What to work on => Transcribe, word for word and without additions, each line below from the one containing "0.0005 | 0.0724" through the one containing "88%; stretches V–Cl |", both ends included.

(Extracted records)

*** Block opens ***

| 156.8 | A | 0.0010 | 0.357 | 2.54 | 2.67 | 0.73 | 7.2 | Cl 77% |
| 158.3 | A | 0.0017 | 0.172 | 1.28 | 1.48 | 0.68 | 3.9 | Cl 79% |
| 159.9 | A | 0.0004 | 0.155 | 1.10 | 1.18 | 0.73 | 3.1 | Cl 81% |
| 162.6 | A | 0.0004 | 0.0216 | 0.170 | 0.772 | 0.62 | 2.0 | Cl 75% |
| 164.4 | A | 0.0006 | 0.408 | 2.88 | 2.33 | 0.74 | 5.8 | Cl 87% |
| 164.4 | A | 0 | 0.338 | 2.36 | 2.57 | 0.75 | 6.4 | Cl 79% |
| 165.7 | A | 0 | 0.0754 | 0.529 | 0.470 | 0.75 | 1.2 | Cl 87% |
| 166.5 | A | 0.0031 | 0.763 | 5.48 | 5.05 | 0.72 | 12.3 | Cl 79% |
| 170.7 | A | 0 | 0.212 | 1.48 | 1.71 | 0.75 | 4.0 | Cl 71%, V 21% |
| 171.1 | A | 0.0002 | 0.259 | 1.82 | 1.70 | 0.74 | 4.0 | Cl 74%, V 19% |
| 171.4 | A | 0.0001 | 0.0736 | 0.519 | 0.891 | 0.74 | 2.1 | Cl 81% |
| 172.6 | A | 0 | 0.119 | 0.834 | 1.91 | 0.75 | 4.4 | Cl 83% |
| 173.1 | A | 0.0001 | 0.996 | 6.98 | 5.77 | 0.75 | 13.2 | Cl 77% |
| 174.4 | A | 0.0001 | 1.10 | 7.70 | 6.68 | 0.75 | 15.0 | Cl 82% |
| 174.8 | A | 0.0018 | 0.101 | 0.788 | 1.36 | 0.63 | 3.0 | Cl 87% |
| 177.9 | A | 0.0001 | 0.227 | 1.59 | 1.58 | 0.75 | 3.4 | Cl 98%; stretches V–Cl |
| 178.8 | A | 0.0001 | 0.321 | 2.25 | 2.25 | 0.75 | 4.9 | Cl 98%; stretches V–Cl |
| 179.4 | A | 0 | 0.257 | 1.80 | 1.80 | 0.75 | 3.9 | Cl 98%; stretches V–Cl |
| 180.0 | A | 0 | 0.143 | 1.01 | 1.00 | 0.75 | 2.1 | Cl 99%; stretches V–Cl |
| 182.0 | A | 0.0016 | 0.0851 | 0.669 | 0.666 | 0.62 | 1.4 | Cl 95% |
| 183.0 | A | 0.0006 | 0.0176 | 0.150 | 0.152 | 0.55 | 0.3 | Cl 96% |
| 183.2 | A | 0.0002 | 0.0377 | 0.275 | 0.275 | 0.70 | 0.6 | Cl 96%; stretches V–Cl |
| 184.2 | A | 0 | 0.0915 | 0.640 | 0.640 | 0.75 | 1.3 | Cl 96%; stretches V–Cl |
| 187.2 | A | 0 | 0.0636 | 0.446 | 0.446 | 0.75 | 0.9 | Cl 98%; stretches V–Cl |
| 187.5 | A | 0 | 0.0658 | 0.463 | 0.465 | 0.74 | 0.9 | Cl 98%; stretches V–Cl |
| 188.5 | A | 0.0005 | 0.0724 | 0.529 | 0.526 | 0.70 | 1.0 | Cl 97%; stretches V–Cl |
| 188.9 | A | 0.0006 | 0.271 | 1.93 | 1.93 | 0.73 | 3.8 | Cl 97%; stretches V–Cl |
| 196.3 | A | 0.0003 | 0.0566 | 0.411 | 0.404 | 0.70 | 0.7 | Cl 95% |
| 197.4 | A | 0.0027 | 0.0489 | 0.466 | 0.464 | 0.46 | 0.9 | Cl 96% |
| 198.9 | A | 0.0015 | 0.125 | 0.944 | 0.952 | 0.66 | 1.7 | Cl 98%; stretches V–Cl |
| 199.7 | A | 0.0007 | 0.0942 | 0.692 | 0.692 | 0.69 | 1.2 | Cl 96% |
| 200.6 | A | 0 | 0.106 | 0.741 | 0.738 | 0.75 | 1.3 | Cl 97%; stretches V–Cl |
| 200.8 | A | 0.0003 | 0.0308 | 0.229 | 0.230 | 0.68 | 0.4 | Cl 96% |
| 202.6 | A | 0.0021 | 0.238 | 1.76 | 1.74 | 0.68 | 3.1 | Cl 98%; stretches V–Cl |
| 203.3 | A | 0.0086 | 0.832 | 6.21 | 6.28 | 0.67 | 11.0 | Cl 97%; stretches V–Cl |
| 203.8 | A | 0.0001 | 0.0678 | 0.478 | 0.459 | 0.74 | 0.8 | Cl 97%; stretches V–Cl |
| 204.5 | A | 0.0081 | 0.433 | 3.39 | 3.39 | 0.62 | 5.9 | Cl 97%; stretches V–Cl |
| 208.1 | A | 0.0052 | 0.128 | 1.13 | 1.14 | 0.51 | 1.9 | Cl 97%; stretches V–Cl |
| 210.1 | A | 0.0032 | 0.357 | 2.64 | 2.61 | 0.68 | 4.3 | Cl 98%; stretches V–Cl |
| 225.0 | A | 0.0001 | 0.0236 | 0.170 | 0.171 | 0.71 | 0.3 | Cl 94%; stretches V–Cl |
| 225.2 | A | 0.0073 | 0.0156 | 0.437 | 0.439 | 0.12 | 0.7 | Cl 92%; stretches V–Cl |
| 225.4 | A | 0 | 0.0263 | 0.186 | 0.187 | 0.74 | 0.3 | Cl 91%; stretches V–Cl |
| 226.2 | A | 0.0043 | 0.0767 | 0.730 | 0.727 | 0.46 | 1.1 | Cl 92%; stretches V–Cl |
| 226.9 | A | 0.0018 | 0.117 | 0.899 | 0.906 | 0.64 | 1.3 | Cl 86%; stretches V–Cl |
| 227.3 | A | 0.0009 | 0.0656 | 0.499 | 0.497 | 0.65 | 0.7 | Cl 85%; stretches V–Cl |
| 227.9 | A | 0.0056 | 0.110 | 1.02 | 1.01 | 0.48 | 1.5 | Cl 83%, V 16%; stretches V–Cl |
| 228.3 | A | 0 | 0.0219 | 0.154 | 0.153 | 0.75 | 0.2 | Cl 88%; stretches V–Cl |
| 229.7 | A | 0.458 | 2.93 | 41.1 | 41.1 | 0.27 | 58.9 | Cl 95%; stretches V–Cl |
| 230.9 | A | 1.01 | 3.53 | 70.2 | 70.2 | 0.18 | 100.0 | Cl 96%; stretches V–Cl |
| 233.0 | A | 0.0001 | 0.161 | 1.14 | 1.15 | 0.74 | 1.6 | Cl 94%; stretches V–Cl |
| 233.6 | A | 0 | 0.0442 | 0.310 | 0.351 | 0.75 | 0.5 | Cl 56%, V 44%; stretches V–Cl |
| 233.8 | A | 0.0019 | 0.0253 | 0.264 | 0.363 | 0.40 | 0.5 | Cl 57%, V 43%; stretches V–Cl |
| 234.6 | A | 0.0042 | 0.191 | 1.53 | 1.29 | 0.60 | 1.8 | Cl 94%; stretches V–Cl |
| 236.0 | A | 0 | 0.0473 | 0.333 | 0.323 | 0.74 | 0.4 | Cl 58%, V 42%; stretches V–Cl |
| 236.4 | A | 0.0021 | 0.0422 | 0.388 | 0.394 | 0.48 | 0.5 | Cl 51%, V 49%; stretches V–Cl |
| 238.3 | A | 0 | 0.0031 | 0.0216 | 0.0551 | 0.74 | 0.1 | Cl 58%, V 42%; stretches V–Cl |
| 240.7 | A | 0.0005 | 0.0518 | 0.385 | 0.327 | 0.68 | 0.4 | Cl 57%, V 43%; stretches V–Cl |
| 241.2 | A | 0.0004 | 0.114 | 0.817 | 0.926 | 0.72 | 1.2 | Cl 55%, V 45%; stretches V–Cl |
| 242.4 | A | 0.0007 | 0.0620 | 0.464 | 0.398 | 0.67 | 0.5 | Cl 60%, V 40%; stretches V–Cl |
| 244.3 | A | 0.0001 | 0.0062 | 0.0465 | 0.232 | 0.66 | 0.3 | V 54%, Cl 45%; stretches V–Cl |
| 245.8 | A | 0.0002 | 0.0760 | 0.541 | 0.376 | 0.73 | 0.5 | Cl 53%, V 47%; stretches V–Cl |
| 248.4 | A | 0.0001 | 0.0095 | 0.0698 | 0.136 | 0.69 | 0.2 | Cl 52%, V 48%; stretches V–Cl |
| 248.5 | A | 0.0001 | 0.0426 | 0.302 | 0.234 | 0.73 | 0.3 | Cl 52%, V 48%; stretches V–Cl |
| 256.2 | A | 0 | 0.149 | 1.04 | 0.795 | 0.75 | 1.0 | V 58%, Cl 42%; stretches V–Cl |
| 257.1 | A | 0.0003 | 0.124 | 0.886 | 0.921 | 0.73 | 1.1 | V 55%, Cl 45%; stretches V–Cl |
| 258.7 | A | 0.0009 | 0.0287 | 0.241 | 0.382 | 0.56 | 0.5 | V 54%, Cl 46%; stretches V–Cl |
| 259.4 | A | 0.0001 | 0.120 | 0.840 | 0.701 | 0.75 | 0.8 | V 54%, Cl 46%; stretches V–Cl |
| 260.1 | A | 0.0002 | 0.0291 | 0.213 | 0.368 | 0.70 | 0.4 | V 55%, Cl 45%; stretches V–Cl |
| 263.1 | A | 0.0004 | 0.0148 | 0.123 | 0.230 | 0.56 | 0.3 | V 56%, Cl 43%; stretches V–Cl |
| 263.7 | A | 0.0002 | 0.224 | 1.58 | 1.52 | 0.74 | 1.8 | V 52%, Cl 48%; stretches V–Cl |
| 265.0 | A | 0.0005 | 0.109 | 0.788 | 0.782 | 0.71 | 0.9 | V 51%, Cl 48%; stretches V–Cl |
| 265.9 | A | 0.0088 | 0.265 | 2.25 | 2.22 | 0.55 | 2.5 | V 52%, Cl 48%; stretches V–Cl |
| 266.8 | A | 0.0001 | 0.0723 | 0.511 | 0.498 | 0.74 | 0.6 | V 53%, Cl 47%; stretches V–Cl |
| 268.6 | A | 0.0035 | 0.131 | 1.08 | 1.07 | 0.58 | 1.2 | V 51%, Cl 49%; stretches V–Cl |
| 269.3 | A | 0.0004 | 0.0420 | 0.311 | 0.312 | 0.68 | 0.3 | V 51%, Cl 49%; stretches V–Cl |
| 279.4 | A | 0.0164 | 0.205 | 2.17 | 2.09 | 0.39 | 2.2 | V 59%, Cl 41%; stretches V–Cl |
| 280.6 | A | 0.0078 | 0.138 | 1.31 | 2.52 | 0.46 | 2.6 | V 61%, Cl 39%; stretches V–Cl |
| 282.3 | A | 0.116 | 0.333 | 7.56 | 3.94 | 0.15 | 4.1 | V 59%, Cl 41%; stretches V–Cl |
| 282.4 | A | 0.0592 | 0.141 | 3.66 | 1.82 | 0.13 | 1.9 | V 59%, Cl 41%; stretches V–Cl |
| 282.7 | A | 0.0002 | 0.0042 | 0.0382 | 3.77 | 0.49 | 3.9 | V 60%, Cl 40%; stretches V–Cl |
| 284.5 | A | 0.252 | 0.555 | 15.2 | 14.7 | 0.12 | 15.1 | V 58%, Cl 42%; stretches V–Cl |
| 286.0 | A | 0.0565 | 0.287 | 4.55 | 5.17 | 0.23 | 5.3 | V 58%, Cl 42%; stretches V–Cl |
| 287.5 | A | 0.0012 | 0.249 | 1.80 | 1.63 | 0.71 | 1.7 | V 57%, Cl 43%; stretches V–Cl |
| 288.8 | A | 0.0029 | 0.0728 | 0.639 | 0.646 | 0.52 | 0.6 | V 57%, Cl 43%; stretches V–Cl |
| 288.9 | A | 0.0181 | 0.207 | 2.27 | 2.36 | 0.38 | 2.4 | V 57%, Cl 43%; stretches V–Cl |
| 295.7 | A | 0.0009 | 0.0216 | 0.193 | 0.213 | 0.51 | 0.2 | V 54%, Cl 46%; stretches V–Cl |
| 309.2 | A | 0.0013 | 0.137 | 1.02 | 0.981 | 0.68 | 0.9 | V 59%, Cl 41%; stretches V–Cl |

The Raman tensors are static ones, which hold for a laser well below the crystal's electronic transitions. The laser's 2.33 eV is 1.56 eV below the smallest calculated gap. A band gap doesn't give the energies of any transitions within the d shell of V, which can lie below it. One near the laser's energy could change the lines' strengths.

The strongest Raman mode of polymorph S1289 of KRbTlV3Cl9, at 231 cm⁻¹ (A). Its kinetic energy and motion: Cl 96%; stretches V–Cl. The arrows give the atoms' displacements, much enlarged and seen along two edges of the cell. Those under 15% of the largest are left out.

With each line a Lorentzian of 6 cm⁻¹, an assumed width, the spectrum's peaks are as follows, in % of the tallest.

| cm⁻¹ | Height |
| --- | --- |
| 34 | 33.7 |
| 44 | 35.8 |
| 57 | 20.9 |
| 68 | 15.9 |
| 72 | 17.6 |
| 80 | 17.0 |
| 92 | 13.1 |
| 121 | 36.8 |
| 126 | 42.2 |
| 129 | 41.2 |
| 150 | 26.2 |
| 156 | 29.4 |
| 166 | 24.3 |
| 173 | 31.4 |
| 188 | 9.0 |
| 204 | 17.1 |
| 230 | 100.0 |
| 258 | 4.6 |
| 266 | 5.8 |
| 284 | 19.2 |
| 309 | 1.2 |

The Stokes Raman spectrum of a powder of polymorph S1289 of KRbTlV3Cl9, for a laser at 532 nm and 300 K, with resonance left out, with an assumed width of 6 cm⁻¹. The ticks mark every real line that symmetry allows.

### Error bars

Strong modes were repeated from a mesh of 3×2×2, which returned:

| cm⁻¹ | Symmetry | Q | At +Q | At −Q |
| --- | --- | --- | --- | --- |
| 230.9 | A | 0.4923 | 3.216572 3.284248 3.148049 -0.000113 -0.004111 0.034417 | 3.223192 3.286055 3.165335 -0.001663 -0.000499 0.031710 |
| 119.9 | A | 0.7348 | 3.222815 3.285098 3.153712 -0.000823 -0.002141 0.031458 | 3.216790 3.285012 3.159392 -0.000984 -0.002442 0.034679 |

For the mode at 231 cm⁻¹ (A), the tensor above, which is averaged over the symmetry, has a summed square of 5.387 Å⁴/amu. Times (8πQ/V)², with V = 1466.71 Å³, that is 0.0003835 for the change in ε∞. The repeat gives 0.0003914, which differs by 3%, rounded up. For the mode at 120 cm⁻¹ (A), the tensor above, which is averaged over the symmetry, has a summed square of 0.5493 Å⁴/amu. Times (8πQ/V)², with V = 1466.71 Å³, that is 8.707e-05 for the change in ε∞. The repeat gives 8.955e-05, which differs by 3%, rounded up. The areas are uncertain by about as much.

The error bars are numerical, and rounded up. They leave out the functional's own error, which is usually the larger, and all effects of temperature.

```
Our DFT code, HSE06 with spin, ε∞ of a frozen mode: 60 atoms (P1 at rest), 2×2×1 k-points, 500 eV, 4.0 min (median of 82 runs) on one NVIDIA GB200 GPU
Our DFT code, HSE06 with spin, ε∞ of a frozen mode, from a finer mesh: 60 atoms (P1 at rest), 3×2×2 k-points, 500 eV, 11.3 min (median of 4 runs) on one NVIDIA GB200 GPU
```

### Limits

The polarisability is the static one. Widths are assumed, and overtones and longitudinal lines are left out.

*** Block closes ***

Answer section =>
| 188.5 | A | 0.0005 | 0.0724 | 0.529 | 0.526 | 0.70 | 1.0 | Cl 97%; stretches V–Cl |
| 188.9 | A | 0.0006 | 0.271 | 1.93 | 1.93 | 0.73 | 3.8 | Cl 97%; stretches V–Cl |
| 196.3 | A | 0.0003 | 0.0566 | 0.411 | 0.404 | 0.70 | 0.7 | Cl 95% |
| 197.4 | A | 0.0027 | 0.0489 | 0.466 | 0.464 | 0.46 | 0.9 | Cl 96% |
| 198.9 | A | 0.0015 | 0.125 | 0.944 | 0.952 | 0.66 | 1.7 | Cl 98%; stretches V–Cl |
| 199.7 | A | 0.0007 | 0.0942 | 0.692 | 0.692 | 0.69 | 1.2 | Cl 96% |
| 200.6 | A | 0 | 0.106 | 0.741 | 0.738 | 0.75 | 1.3 | Cl 97%; stretches V–Cl |
| 200.8 | A | 0.0003 | 0.0308 | 0.229 | 0.230 | 0.68 | 0.4 | Cl 96% |
| 202.6 | A | 0.0021 | 0.238 | 1.76 | 1.74 | 0.68 | 3.1 | Cl 98%; stretches V–Cl |
| 203.3 | A | 0.0086 | 0.832 | 6.21 | 6.28 | 0.67 | 11.0 | Cl 97%; stretches V–Cl |
| 203.8 | A | 0.0001 | 0.0678 | 0.478 | 0.459 | 0.74 | 0.8 | Cl 97%; stretches V–Cl |
| 204.5 | A | 0.0081 | 0.433 | 3.39 | 3.39 | 0.62 | 5.9 | Cl 97%; stretches V–Cl |
| 208.1 | A | 0.0052 | 0.128 | 1.13 | 1.14 | 0.51 | 1.9 | Cl 97%; stretches V–Cl |
| 210.1 | A | 0.0032 | 0.357 | 2.64 | 2.61 | 0.68 | 4.3 | Cl 98%; stretches V–Cl |
| 225.0 | A | 0.0001 | 0.0236 | 0.170 | 0.171 | 0.71 | 0.3 | Cl 94%; stretches V–Cl |
| 225.2 | A | 0.0073 | 0.0156 | 0.437 | 0.439 | 0.12 | 0.7 | Cl 92%; stretches V–Cl |
| 225.4 | A | 0 | 0.0263 | 0.186 | 0.187 | 0.74 | 0.3 | Cl 91%; stretches V–Cl |
| 226.2 | A | 0.0043 | 0.0767 | 0.730 | 0.727 | 0.46 | 1.1 | Cl 92%; stretches V–Cl |
| 226.9 | A | 0.0018 | 0.117 | 0.899 | 0.906 | 0.64 | 1.3 | Cl 86%; stretches V–Cl |
| 227.3 | A | 0.0009 | 0.0656 | 0.499 | 0.497 | 0.65 | 0.7 | Cl 85%; stretches V–Cl |
| 227.9 | A | 0.0056 | 0.110 | 1.02 | 1.01 | 0.48 | 1.5 | Cl 83%, V 16%; stretches V–Cl |
| 228.3 | A | 0 | 0.0219 | 0.154 | 0.153 | 0.75 | 0.2 | Cl 88%; stretches V–Cl |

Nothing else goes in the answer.